_EXERCISE:_ Every line in the data below that has the word "tetragonal" should be returned.

^^^^^^^^

Predictions of a model fitted to DFT for materials that may not exist:

formula; space group; theory; estimated band gap [eV]
KRb2AsO4; I-42m; ML-DD-r²SCANH with spin-orbit coupling; 7.73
Output of a DFT surrogate for real and hypothetical materials

formula & space group & case & theory & remark & result \\
\hline
SrTe2O2(P2O7)2 & P21/c & (100) surface, from the bulk band edges & ML-hybrid DFT (HSE06) & - & ionization energy 8.60 eV \\
triclinic C$_{12}$H$_{12}$NiBr$_{2}$N$_{2}$O$_{2}$ & P$\bar{1}$ & hydrogen vacancy defect (VH) & ML-hybrid DFT (HSE06) & further charges may be stable & transition level above valence band (0/-1) 2.30 eV \\
4H-SiC(0001) covered by IrSn$_{2}$ & - & - & ML-r2SCAN with HSE06 band edges & this method failed a lab check & electron barrier 1.52 eV \\
amorphous Sn35Si26In22Al17 oxide & - & - & ML-r2SCAN+rVV10 & a learned potential made the glass & formation energy -2.28 eV/atom \\
Be$_{0.9}$Si$_{0.1}$O$_{1.1}$/Ge heterojunction & - & - & ML-r2SCAN with hybrid band edges & a learned potential made the glass; this method failed a lab check & electron barrier 4.08 eV \\
hexagonal CdFe$_{6}$In$_{6}$SnO$_{21}$ & P6$_{3}$/m & - & ML-r2SCAN+U & - & estimated band gap 2.11 eV \\
monoclinic Pb(OH)Br (lead hydroxide bromide) & C2/m & (1 0 0) face & ML-r2SCAN+rVV10 & - & ionization energy 6.40 eV \\
a-Mo$_{0.39}$Si$_{0.32}$B$_{0.29}$ & - & - & ML-DFT (r2SCAN) & a learned potential made the glass & density 6.81 g/cm³ \\
VAu on amorphous HfO2 & - & - & ML-DFT (r2SCAN) & a learned potential made the glass; this method failed a lab check & effective work function 4.13 eV \\
LiBa4AuO6 & Cmcm & (130) surface, from the bulk band edges & ML-DFT (r2SCAN) & - & ionization energy 3.15 eV \\
cubic PtSiO$_{4}$(2 1 0) surface & F$\bar{4}$3m & from the bulk band edges & ML-DFT (r2SCAN) & - & ionization energy 7.83 eV \\
rhombohedral ScIrO$_{3}$ & R$\bar{3}$ & - & ML-DFT (r2SCAN) & - & electron effective mass 2.54 electron masses \\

ML estimates for known or invented materials

Crystal	Method	Remark	Result
interface of Zn0.75Cd0.25S0.1875Se0.125Te0.6875 with In0.4375Ga0.5625As0.8125P0.1875, (001) orientation, at the in-plane lattice constant of GaAs	ML-HSE06 with spin–orbit coupling	this method failed a lab check	conduction band step from Zn0.75Cd0.25S0.1875Se0.125Te0.6875 to In0.4375Ga0.5625As0.8125P0.1875 -0.6 eV
interface of In0.125Al0.5625Ga0.3125P with In0.6875Ga0.3125As0.75Sb0.25, (001) orientation, at the in-plane lattice constant of In0.375Al0.625As	ML-HSE06 with spin–orbit coupling	this method failed a lab check	conduction band step from In0.125Al0.5625Ga0.3125P to In0.6875Ga0.3125As0.75Sb0.25 -0.4 eV
Zn0.875Mg0.125S/Zn0.3125Cd0.6875S on InP(110)	ML-HSE06 with spin–orbit coupling	this method failed a lab check	conduction band step from Zn0.875Mg0.125S to Zn0.3125Cd0.6875S -0.4 eV
interface of Al0.625Ga0.375As0.3125P0.6875 with GaAs1−xPx (x = 0.4375), (001) orientation, at the in-plane lattice constant of In0.9375Al0.0625As	ML-HSE06 with spin–orbit coupling	this method failed a lab check	conduction band step from Al0.625Ga0.375As0.3125P0.6875 to GaAs0.5625P0.4375 -0.1 eV
interface of Ge1−xSnx (x = 0.125) with Si1−xGex (x = 0.1875), (001) orientation, at the in-plane lattice constant of Ge	ML-HSE06 with spin–orbit coupling	this method failed a lab check	conduction band step from Ge0.875Sn0.125 to Si0.8125Ge0.1875 -0.6 eV
In0.1875Al0.75Ga0.0625As0.1875P0.8125/In0.4375Ga0.5625P on GaAs(001)	ML-HSE06 with spin–orbit coupling	this method failed a lab check	conduction band step from In0.1875Al0.75Ga0.0625As0.1875P0.8125 to In0.4375Ga0.5625P 0.2 eV
interface of InxAl1−xP (x = 0.5625) with InxGa1−xP (x = 0.3125), (001) orientation, at the in-plane lattice constant of InP	ML-HSE06 with spin–orbit coupling	this method failed a lab check	conduction band step from In0.5625Al0.4375P to In0.3125Ga0.6875P -0.2 eV
interface of Hg0.4375Cd0.5625S0.6875Se0.3125 with InxAl1−xSb (x = 0.0625), (001) orientation, at the in-plane lattice constant of In0.375Ga0.625Sb	ML-HSE06 with spin–orbit coupling	this method failed a lab check	conduction band step from Hg0.4375Cd0.5625S0.6875Se0.3125 to In0.0625Al0.9375Sb 1.5 eV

Formula, Space group, Theory, Drude plasma frequency [eV]
Au₃Nb₈TiW₃, "P6̄m2, #187", ML-r²SCAN, 3.28
Gd₃N₆TaY₂, "C2/m, #12", ML-r²SCAN, 4.21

Crystal; Space group; Method; Energy separation between the two lowest conduction bands [eV]
orthorhombic BaHgGeSe₄; Ama2; ML-r2SCAN+rVV10; 0.5
monoclinic C₁₄H₁₄Cl₂N₄Pb; Cc; ML-r2SCAN+rVV10; 0.0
## amorphous Mn69Ni31 oxide
ML-r²SCAN+rVV10 results
remark: a learned potential made the glass
mean coordination of the cations: 4.70

## amorphous (Bi2O3)0.262(HfO2)0.413(Ta2O5)0.198(Nb2O5)0.127
ML-r²SCAN+rVV10 results
remark: a learned potential made the glass
mean coordination of the cations: 5.85

## amorphous Bi0.48Al0.3Zr0.22O1.273N0.225
ML-r²SCAN+rVV10 results
remark: a learned potential made the glass
mean coordination of the cations: 5.07

## amorphous (SnO2)0.354(SiO2)0.331(In2O3)0.105(HfO2)0.21
ML-r²SCAN+rVV10 results
remark: a learned potential made the glass
mean coordination of the cations: 5.31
Estimates, from a fitted model

For each compound: ML-estimated formation energy [eV/at.]; ML-estimated Debye temperature [K]
In2ZnO4: -1.89 430
HfCl2 (hafnium(II) chloride): -1.79 240
BeBr7CPr3: -1.81 180
Y2ScNbO7: -3.66 540
CdSeO4 (cadmium selenate): -1.09 310
Cd3Cl9FeRb: -1.44 180
PtBr4: -0.36 130
SrSbF7: -3.03 280
tetragonal Ag2RbSe2 [No. 139]: -0.56 160
Ge6NiO13: -1.87 540
S7Tc2Yb2: -1.26 280
MgSn2: -0.14 200
FMn2N: -1.37 440
Ge2Re: -0.03 420
BrHoO: -3.29 230
AuO: -0.02 180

Neural-network predictions for known or invented materials

ML-r2SCAN+rVV10 predicts that AgInGeSe4 in I-4, #82 has an average lattice thermal conductivity κL at 300 K without isotope scattering (Boltzmann transport equation, r2SCAN) of 1.93 W/(m K).

ML-HSE06 hybrid DFT predicts that Ge30Se9Te61 glass (remark: a learned potential made the glass) has an estimated band gap excluding tail states of 1.30 eV.

ML-r2SCAN+rVV10 gives 75.1HfO2–19TiO2–5.8Sc2O3 glass (mol%) (remark: a learned potential made the glass) a density ρ of 8.06 g/cm^3.

ML-r2SCAN meta-GGA predicts that Hf2Cr3Ru in P63/mmc, #194 has a modulus of rigidity (G) of 66 GPa.

ML-r2SCAN meta-GGA gives Sc5Zr in Amm2, #38 a plasma energy ħω_p of 2.30 eV.

ML-r2SCAN meta-GGA gives amorphous Fe35B30Zr24Ta11 (remark: a learned potential made the glass) a density ρ of 8.14 g/cm^3.

ML-r2SCAN+rVV10 predicts that the (211) surface of B4SbAs3 in P-43m has a surface energy γ of 1.69 J/m2.

ML-HSE06 hybrid DFT gives GaSbSi7O18 in P1, #1 an estimated energy gap of 5.71 eV.

ML-r2SCAN+rVV10 predicts that Mg3GeP2Se2 in Pmmm, #47 has an estimated energy gap of 0.34 eV.

ML-HSE06+SOC predicts that the In0.5625Al0.0625Ga0.375As/In0.125Al0.625Ga0.25As0.3125Sb0.6875 heterojunction, (110) orientation, at the in-plane lattice constant of GaSb (remark: this method failed a lab check) has a conduction band lineup (second layer measured from the first layer) of 1.19 eV.

ML-r2SCAN+D3 predicts that Sb26Ge8Si6La41Se19 glass (remark: a learned potential made the glass) has a formation energy per atom (ΔEf) of -1.33 eV/atom.

ML-r2SCAN meta-GGA predicts that Hf2Pt3Ag in P4mm, #99 has a resistivity ρ at 300 K of 9.8 μΩ-cm.

ML-r2SCAN meta-GGA gives amorphous Zn71Al29 oxide (remark: a learned potential made the glass) a low-frequency dielectric constant of 10.8.

ML-r2SCAN meta-GGA gives Sr3Zn5Cu6Ir2 in P212121, #19 a formation enthalpy of -0.21 eV/atom.

ML-r2SCAN+rVV10 predicts that the (510) surface of Ag2GeTeSe2 in Cmc21 (from the bulk band edges) has a VBM depth below vacuum of 5.37 eV.

ML-r2SCAN meta-GGA predicts that a neutral vacancy on the Au sublattice in BiAuIn2 in Cmcm, #63 (in the gold-rich limit) has a formation enthalpy of 0.70 eV.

tetragonal Mo₅Si₃ (I4/mcm), (112) face | ML-r2SCAN | surface energy: 2.54 J/m²
orthorhombic BaB₃C₂N (Amm2), (103) face | ML-r2SCAN | work function: 2.82 eV
monoclinic KC(N₃)₄ (C2/c) | ML-r2SCAN | hole mass: 17.0 m_e
tetragonal YBiTi (P4/nmm) | ML-HSE06 | predicted band gap: 0.00 eV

ML-r2SCAN meta-GGA predicts that GaNi4Ti3 in P4/mmm, No. 123 has a spectral reflectance R(λ) at 633 nm of 41.8 %.
ML-r2SCAN meta-GGA predicts that Bi3Ga4Ti3La18 in P4/mmm, No. 123 has a spectral reflectance R(λ) at 633 nm of 58.5 %.
ML-r2SCAN meta-GGA predicts that Y4ZnCuPd2Pt3 in Pmm2 has a spectral reflectance R(λ) at 633 nm of 51.8 %.
ML-r2SCAN meta-GGA gives CrSc4B2S in P-6m2, No. 187 a spectral reflectance R(λ) at 633 nm of 44.2 %.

{"compound": "monolayer MoSSe (Se side down) on Ti2CCl2", "method": "ML-r2SCAN+rVV10", "unrelaxed work of separation [J/m²]": 0.29}
{"compound": "single-layer SnS in contact with VS2", "method": "ML-r2SCAN+rVV10", "unrelaxed work of separation [J/m²]": 0.40}
{"compound": "single-layer ZrS3 in contact with HfTe2", "method": "ML-r2SCAN+rVV10", "unrelaxed work of separation [J/m²]": 0.26}
{"compound": "monolayer BiOCl on Ti3C2Cl2", "method": "ML-r2SCAN+rVV10", "unrelaxed work of separation [J/m²]": 0.21}
{"compound": "monolayer WSi2N4 on VSe2", "method": "ML-r2SCAN+rVV10", "unrelaxed work of separation [J/m²]": 0.31}
{"compound": "monolayer InSe on Pb(100)", "method": "ML-r2SCAN+rVV10", "unrelaxed work of separation [J/m²]": 0.30}
{"compound": "single-layer GaS in contact with VTe2", "method": "ML-r2SCAN+rVV10", "unrelaxed work of separation [J/m²]": 0.25}
{"compound": "single-layer SnSe in contact with PtTe2", "method": "ML-r2SCAN+rVV10", "unrelaxed work of separation [J/m²]": 0.39}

^^^^^^^^

_OUTPUT OF THE EXERCISE:_
tetragonal Ag2RbSe2 [No. 139]: -0.56 160
tetragonal Mo₅Si₃ (I4/mcm), (112) face | ML-r2SCAN | surface energy: 2.54 J/m²
tetragonal YBiTi (P4/nmm) | ML-HSE06 | predicted band gap: 0.00 eV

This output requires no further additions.